Your assignment -> Among the lines below, keep only those from the one containing "## AlGaSe3 (Cc)" through the one containing "highest zone-centre vibration", and reproduce them exactly.
[[ Records to process open ]]
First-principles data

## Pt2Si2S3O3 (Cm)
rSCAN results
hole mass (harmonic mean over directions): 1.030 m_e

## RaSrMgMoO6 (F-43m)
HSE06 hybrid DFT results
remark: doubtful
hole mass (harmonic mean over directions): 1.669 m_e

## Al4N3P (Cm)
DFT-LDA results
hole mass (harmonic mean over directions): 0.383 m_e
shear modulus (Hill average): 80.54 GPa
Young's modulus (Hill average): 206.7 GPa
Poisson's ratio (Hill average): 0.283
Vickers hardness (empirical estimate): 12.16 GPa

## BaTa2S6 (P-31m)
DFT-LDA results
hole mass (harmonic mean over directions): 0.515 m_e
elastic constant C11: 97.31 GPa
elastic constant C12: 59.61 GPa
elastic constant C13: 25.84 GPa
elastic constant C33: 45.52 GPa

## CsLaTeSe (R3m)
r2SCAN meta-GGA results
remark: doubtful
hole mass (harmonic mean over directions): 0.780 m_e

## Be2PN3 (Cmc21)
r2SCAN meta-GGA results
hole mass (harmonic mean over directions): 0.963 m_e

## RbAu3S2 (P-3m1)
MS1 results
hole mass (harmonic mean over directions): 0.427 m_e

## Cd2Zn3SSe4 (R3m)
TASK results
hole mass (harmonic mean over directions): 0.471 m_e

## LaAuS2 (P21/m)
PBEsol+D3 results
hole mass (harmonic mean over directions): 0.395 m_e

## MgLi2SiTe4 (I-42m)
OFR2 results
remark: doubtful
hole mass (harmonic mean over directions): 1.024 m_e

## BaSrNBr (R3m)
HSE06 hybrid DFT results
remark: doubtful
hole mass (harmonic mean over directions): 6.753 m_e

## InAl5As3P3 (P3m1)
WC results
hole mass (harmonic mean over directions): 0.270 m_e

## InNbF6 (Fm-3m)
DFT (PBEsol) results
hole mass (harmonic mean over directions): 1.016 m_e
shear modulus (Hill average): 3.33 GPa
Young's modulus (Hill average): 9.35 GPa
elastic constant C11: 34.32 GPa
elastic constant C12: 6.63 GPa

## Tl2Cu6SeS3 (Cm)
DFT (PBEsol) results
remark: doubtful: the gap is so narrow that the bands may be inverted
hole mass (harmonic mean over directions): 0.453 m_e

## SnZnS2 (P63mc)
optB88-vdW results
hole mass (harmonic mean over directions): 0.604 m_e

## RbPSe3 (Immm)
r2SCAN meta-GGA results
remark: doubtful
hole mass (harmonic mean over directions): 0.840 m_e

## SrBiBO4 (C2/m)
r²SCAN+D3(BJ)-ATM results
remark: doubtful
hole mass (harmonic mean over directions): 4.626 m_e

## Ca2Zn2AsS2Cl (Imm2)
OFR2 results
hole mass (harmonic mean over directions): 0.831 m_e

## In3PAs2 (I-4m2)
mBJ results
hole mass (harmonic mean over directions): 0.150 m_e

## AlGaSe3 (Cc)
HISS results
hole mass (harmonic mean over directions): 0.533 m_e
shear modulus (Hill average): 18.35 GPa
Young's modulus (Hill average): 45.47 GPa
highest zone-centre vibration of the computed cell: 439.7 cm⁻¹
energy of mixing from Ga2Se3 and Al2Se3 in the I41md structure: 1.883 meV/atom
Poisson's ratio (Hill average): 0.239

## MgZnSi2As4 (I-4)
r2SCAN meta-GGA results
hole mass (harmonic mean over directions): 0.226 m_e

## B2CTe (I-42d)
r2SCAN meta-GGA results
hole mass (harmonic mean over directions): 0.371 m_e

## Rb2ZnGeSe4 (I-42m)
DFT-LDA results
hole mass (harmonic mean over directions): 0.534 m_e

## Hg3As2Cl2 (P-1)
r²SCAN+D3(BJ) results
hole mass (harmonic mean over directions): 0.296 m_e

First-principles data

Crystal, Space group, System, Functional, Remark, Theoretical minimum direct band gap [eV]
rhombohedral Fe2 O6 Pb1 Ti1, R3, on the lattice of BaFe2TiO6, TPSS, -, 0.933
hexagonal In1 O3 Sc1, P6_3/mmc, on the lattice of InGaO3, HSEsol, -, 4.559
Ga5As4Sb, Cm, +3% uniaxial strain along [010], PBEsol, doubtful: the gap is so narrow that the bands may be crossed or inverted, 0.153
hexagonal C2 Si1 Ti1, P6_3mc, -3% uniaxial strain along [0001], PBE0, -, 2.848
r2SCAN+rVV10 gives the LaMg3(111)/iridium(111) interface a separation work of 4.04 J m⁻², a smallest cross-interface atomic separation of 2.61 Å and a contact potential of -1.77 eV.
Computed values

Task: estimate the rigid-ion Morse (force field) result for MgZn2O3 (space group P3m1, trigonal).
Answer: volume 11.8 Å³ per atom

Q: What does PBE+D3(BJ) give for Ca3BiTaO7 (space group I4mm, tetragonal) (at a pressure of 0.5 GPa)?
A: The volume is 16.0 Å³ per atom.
[[ Records to process closed ]]
Result of this exercise ->
## AlGaSe3 (Cc)
HISS results
hole mass (harmonic mean over directions): 0.533 m_e
shear modulus (Hill average): 18.35 GPa
Young's modulus (Hill average): 45.47 GPa
highest zone-centre vibration of the computed cell: 439.7 cm⁻¹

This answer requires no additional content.